ASSIGNED TASK -> Using the entries below, write out the line with "Answer: integrated s", the line with "A: The specific", and every line in between, exactly as each is written.

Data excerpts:
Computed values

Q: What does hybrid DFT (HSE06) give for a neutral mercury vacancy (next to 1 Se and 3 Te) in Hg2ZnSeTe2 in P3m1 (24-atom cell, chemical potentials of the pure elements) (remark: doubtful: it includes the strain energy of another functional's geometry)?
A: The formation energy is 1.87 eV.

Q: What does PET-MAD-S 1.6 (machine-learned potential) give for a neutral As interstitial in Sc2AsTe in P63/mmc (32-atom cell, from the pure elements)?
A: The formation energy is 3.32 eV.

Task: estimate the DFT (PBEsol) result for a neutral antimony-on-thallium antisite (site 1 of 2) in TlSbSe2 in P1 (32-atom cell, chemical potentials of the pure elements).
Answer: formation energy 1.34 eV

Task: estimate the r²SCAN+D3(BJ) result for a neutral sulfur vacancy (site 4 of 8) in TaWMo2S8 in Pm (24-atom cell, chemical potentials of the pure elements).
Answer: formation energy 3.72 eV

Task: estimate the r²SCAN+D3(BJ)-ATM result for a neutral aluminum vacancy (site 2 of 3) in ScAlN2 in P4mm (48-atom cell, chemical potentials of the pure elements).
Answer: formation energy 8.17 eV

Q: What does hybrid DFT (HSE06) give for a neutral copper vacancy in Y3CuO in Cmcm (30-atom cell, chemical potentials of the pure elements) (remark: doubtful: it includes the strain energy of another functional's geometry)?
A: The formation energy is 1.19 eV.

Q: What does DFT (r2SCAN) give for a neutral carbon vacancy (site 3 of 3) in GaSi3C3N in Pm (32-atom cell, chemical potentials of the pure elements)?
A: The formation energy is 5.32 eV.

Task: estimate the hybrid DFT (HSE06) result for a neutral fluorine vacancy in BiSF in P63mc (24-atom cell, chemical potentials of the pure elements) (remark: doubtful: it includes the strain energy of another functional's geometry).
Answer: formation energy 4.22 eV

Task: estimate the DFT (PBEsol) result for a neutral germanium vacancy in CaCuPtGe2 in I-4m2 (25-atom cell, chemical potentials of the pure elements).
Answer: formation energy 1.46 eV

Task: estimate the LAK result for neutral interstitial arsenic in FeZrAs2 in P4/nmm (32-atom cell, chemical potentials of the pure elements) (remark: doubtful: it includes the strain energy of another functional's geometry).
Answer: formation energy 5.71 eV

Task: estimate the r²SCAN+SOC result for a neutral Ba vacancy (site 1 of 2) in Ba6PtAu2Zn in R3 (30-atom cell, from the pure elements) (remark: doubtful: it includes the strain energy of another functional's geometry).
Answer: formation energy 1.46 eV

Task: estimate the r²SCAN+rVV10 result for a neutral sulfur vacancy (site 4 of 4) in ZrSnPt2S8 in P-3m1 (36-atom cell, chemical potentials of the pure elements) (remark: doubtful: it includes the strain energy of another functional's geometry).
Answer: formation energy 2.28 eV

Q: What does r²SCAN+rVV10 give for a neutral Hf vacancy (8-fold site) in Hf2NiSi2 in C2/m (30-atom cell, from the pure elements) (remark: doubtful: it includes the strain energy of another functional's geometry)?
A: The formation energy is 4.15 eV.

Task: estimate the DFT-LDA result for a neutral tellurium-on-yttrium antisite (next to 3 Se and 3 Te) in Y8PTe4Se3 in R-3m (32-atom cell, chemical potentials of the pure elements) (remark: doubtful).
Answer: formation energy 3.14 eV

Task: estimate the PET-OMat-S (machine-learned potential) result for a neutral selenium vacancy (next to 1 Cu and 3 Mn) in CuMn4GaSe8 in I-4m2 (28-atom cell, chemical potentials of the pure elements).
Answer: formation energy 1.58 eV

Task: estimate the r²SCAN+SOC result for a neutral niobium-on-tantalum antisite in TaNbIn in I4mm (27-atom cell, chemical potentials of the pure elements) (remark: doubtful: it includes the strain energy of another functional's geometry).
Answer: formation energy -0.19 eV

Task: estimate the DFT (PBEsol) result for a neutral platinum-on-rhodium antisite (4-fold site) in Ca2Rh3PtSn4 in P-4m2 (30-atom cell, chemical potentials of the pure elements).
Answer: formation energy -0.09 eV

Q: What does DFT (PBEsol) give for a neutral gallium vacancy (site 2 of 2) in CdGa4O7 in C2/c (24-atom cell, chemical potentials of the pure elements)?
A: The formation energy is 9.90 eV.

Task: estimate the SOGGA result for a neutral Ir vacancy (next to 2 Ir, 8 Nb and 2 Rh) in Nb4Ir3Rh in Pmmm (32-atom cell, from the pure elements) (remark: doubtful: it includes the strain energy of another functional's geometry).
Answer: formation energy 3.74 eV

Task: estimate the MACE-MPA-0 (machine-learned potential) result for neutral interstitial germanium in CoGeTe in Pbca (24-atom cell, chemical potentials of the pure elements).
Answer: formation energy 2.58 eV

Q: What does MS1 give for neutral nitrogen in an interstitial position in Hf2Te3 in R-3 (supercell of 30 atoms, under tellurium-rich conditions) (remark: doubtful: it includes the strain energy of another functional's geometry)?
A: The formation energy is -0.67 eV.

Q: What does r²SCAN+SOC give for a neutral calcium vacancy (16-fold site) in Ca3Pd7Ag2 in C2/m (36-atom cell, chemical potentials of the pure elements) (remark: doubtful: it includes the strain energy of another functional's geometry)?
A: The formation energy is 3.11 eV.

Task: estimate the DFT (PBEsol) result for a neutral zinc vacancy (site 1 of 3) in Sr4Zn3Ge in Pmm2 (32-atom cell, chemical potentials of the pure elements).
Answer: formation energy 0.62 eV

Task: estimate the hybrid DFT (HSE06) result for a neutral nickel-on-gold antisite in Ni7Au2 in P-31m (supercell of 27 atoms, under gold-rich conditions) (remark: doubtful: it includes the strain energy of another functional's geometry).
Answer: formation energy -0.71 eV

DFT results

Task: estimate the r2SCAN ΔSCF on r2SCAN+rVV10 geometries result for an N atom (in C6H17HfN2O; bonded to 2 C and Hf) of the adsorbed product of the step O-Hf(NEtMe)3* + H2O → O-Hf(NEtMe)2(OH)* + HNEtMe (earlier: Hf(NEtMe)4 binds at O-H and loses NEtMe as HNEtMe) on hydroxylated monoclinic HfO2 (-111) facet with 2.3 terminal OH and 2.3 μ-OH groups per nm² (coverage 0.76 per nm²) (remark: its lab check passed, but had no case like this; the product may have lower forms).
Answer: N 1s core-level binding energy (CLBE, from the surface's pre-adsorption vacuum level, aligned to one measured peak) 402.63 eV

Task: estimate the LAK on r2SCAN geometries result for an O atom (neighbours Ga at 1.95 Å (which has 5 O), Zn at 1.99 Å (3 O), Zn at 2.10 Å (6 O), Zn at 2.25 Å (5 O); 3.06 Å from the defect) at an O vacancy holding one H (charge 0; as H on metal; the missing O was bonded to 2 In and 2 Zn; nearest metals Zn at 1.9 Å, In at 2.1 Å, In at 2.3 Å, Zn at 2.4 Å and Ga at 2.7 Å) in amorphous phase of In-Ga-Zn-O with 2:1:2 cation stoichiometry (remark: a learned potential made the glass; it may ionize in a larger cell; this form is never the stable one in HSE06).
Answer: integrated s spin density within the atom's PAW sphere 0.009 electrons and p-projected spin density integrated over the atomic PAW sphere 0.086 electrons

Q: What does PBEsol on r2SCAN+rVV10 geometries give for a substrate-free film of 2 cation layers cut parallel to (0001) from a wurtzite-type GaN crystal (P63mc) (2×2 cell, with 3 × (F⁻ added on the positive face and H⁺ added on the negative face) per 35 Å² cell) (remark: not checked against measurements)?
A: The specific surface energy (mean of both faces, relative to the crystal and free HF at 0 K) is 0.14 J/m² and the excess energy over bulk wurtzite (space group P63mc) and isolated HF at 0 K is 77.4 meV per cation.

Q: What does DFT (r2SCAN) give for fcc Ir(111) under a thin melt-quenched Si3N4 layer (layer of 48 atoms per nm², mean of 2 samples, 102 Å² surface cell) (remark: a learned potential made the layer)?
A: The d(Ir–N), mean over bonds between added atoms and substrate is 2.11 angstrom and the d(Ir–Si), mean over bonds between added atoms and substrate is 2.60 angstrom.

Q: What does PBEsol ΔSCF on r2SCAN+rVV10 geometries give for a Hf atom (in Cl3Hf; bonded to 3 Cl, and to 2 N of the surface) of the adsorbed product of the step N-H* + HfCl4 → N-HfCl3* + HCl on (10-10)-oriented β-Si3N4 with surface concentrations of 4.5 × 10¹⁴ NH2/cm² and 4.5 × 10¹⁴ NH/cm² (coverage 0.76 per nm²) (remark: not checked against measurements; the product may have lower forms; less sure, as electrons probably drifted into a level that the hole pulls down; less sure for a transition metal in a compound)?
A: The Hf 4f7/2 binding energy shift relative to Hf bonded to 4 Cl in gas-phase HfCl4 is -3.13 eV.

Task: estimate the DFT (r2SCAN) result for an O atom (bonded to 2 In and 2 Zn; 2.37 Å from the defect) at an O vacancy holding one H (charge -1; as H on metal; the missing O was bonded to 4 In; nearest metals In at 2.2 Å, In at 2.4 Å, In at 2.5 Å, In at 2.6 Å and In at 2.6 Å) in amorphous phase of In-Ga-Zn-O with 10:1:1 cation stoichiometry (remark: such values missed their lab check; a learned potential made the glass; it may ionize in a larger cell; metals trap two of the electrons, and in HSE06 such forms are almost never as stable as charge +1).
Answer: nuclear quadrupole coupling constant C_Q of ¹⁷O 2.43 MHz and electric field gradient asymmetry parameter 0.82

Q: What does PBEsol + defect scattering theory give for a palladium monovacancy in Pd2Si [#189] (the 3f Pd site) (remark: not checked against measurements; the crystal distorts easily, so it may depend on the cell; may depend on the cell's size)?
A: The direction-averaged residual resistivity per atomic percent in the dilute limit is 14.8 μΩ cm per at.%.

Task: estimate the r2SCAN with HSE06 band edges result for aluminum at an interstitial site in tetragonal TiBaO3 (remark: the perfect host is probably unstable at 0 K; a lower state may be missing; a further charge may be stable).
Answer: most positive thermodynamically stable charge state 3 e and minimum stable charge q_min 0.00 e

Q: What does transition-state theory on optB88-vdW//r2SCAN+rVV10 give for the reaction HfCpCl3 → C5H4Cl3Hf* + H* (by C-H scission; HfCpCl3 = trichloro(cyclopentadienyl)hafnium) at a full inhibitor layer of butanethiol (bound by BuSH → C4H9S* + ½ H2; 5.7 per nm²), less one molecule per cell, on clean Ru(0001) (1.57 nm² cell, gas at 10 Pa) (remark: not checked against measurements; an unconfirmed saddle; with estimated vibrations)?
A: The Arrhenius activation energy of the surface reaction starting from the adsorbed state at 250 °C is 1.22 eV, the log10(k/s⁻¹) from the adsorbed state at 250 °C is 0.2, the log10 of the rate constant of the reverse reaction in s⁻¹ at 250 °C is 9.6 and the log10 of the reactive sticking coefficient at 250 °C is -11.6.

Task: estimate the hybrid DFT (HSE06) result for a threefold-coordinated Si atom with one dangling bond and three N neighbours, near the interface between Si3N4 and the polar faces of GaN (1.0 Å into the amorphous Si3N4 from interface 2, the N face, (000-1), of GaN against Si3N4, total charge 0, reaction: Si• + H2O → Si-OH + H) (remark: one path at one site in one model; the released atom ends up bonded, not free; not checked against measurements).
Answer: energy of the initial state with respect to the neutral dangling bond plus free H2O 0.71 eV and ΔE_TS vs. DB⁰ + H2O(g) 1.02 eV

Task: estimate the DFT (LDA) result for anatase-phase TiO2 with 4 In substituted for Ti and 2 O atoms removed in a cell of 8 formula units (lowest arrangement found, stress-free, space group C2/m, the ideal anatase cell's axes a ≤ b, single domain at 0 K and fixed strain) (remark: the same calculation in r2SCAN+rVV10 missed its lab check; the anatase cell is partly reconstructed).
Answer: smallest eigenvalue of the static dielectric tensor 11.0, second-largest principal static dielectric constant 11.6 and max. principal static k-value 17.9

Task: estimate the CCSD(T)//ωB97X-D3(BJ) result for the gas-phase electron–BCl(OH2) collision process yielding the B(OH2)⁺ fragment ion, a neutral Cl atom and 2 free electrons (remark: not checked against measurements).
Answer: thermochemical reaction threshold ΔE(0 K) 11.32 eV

TASK SOLUTION ->
Answer: integrated s spin density within the atom's PAW sphere 0.009 electrons and p-projected spin density integrated over the atomic PAW sphere 0.086 electrons

Q: What does PBEsol on r2SCAN+rVV10 geometries give for a substrate-free film of 2 cation layers cut parallel to (0001) from a wurtzite-type GaN crystal (P63mc) (2×2 cell, with 3 × (F⁻ added on the positive face and H⁺ added on the negative face) per 35 Å² cell) (remark: not checked against measurements)?
A: The specific surface energy (mean of both faces, relative to the crystal and free HF at 0 K) is 0.14 J/m² and the excess energy over bulk wurtzite (space group P63mc) and isolated HF at 0 K is 77.4 meV per cation.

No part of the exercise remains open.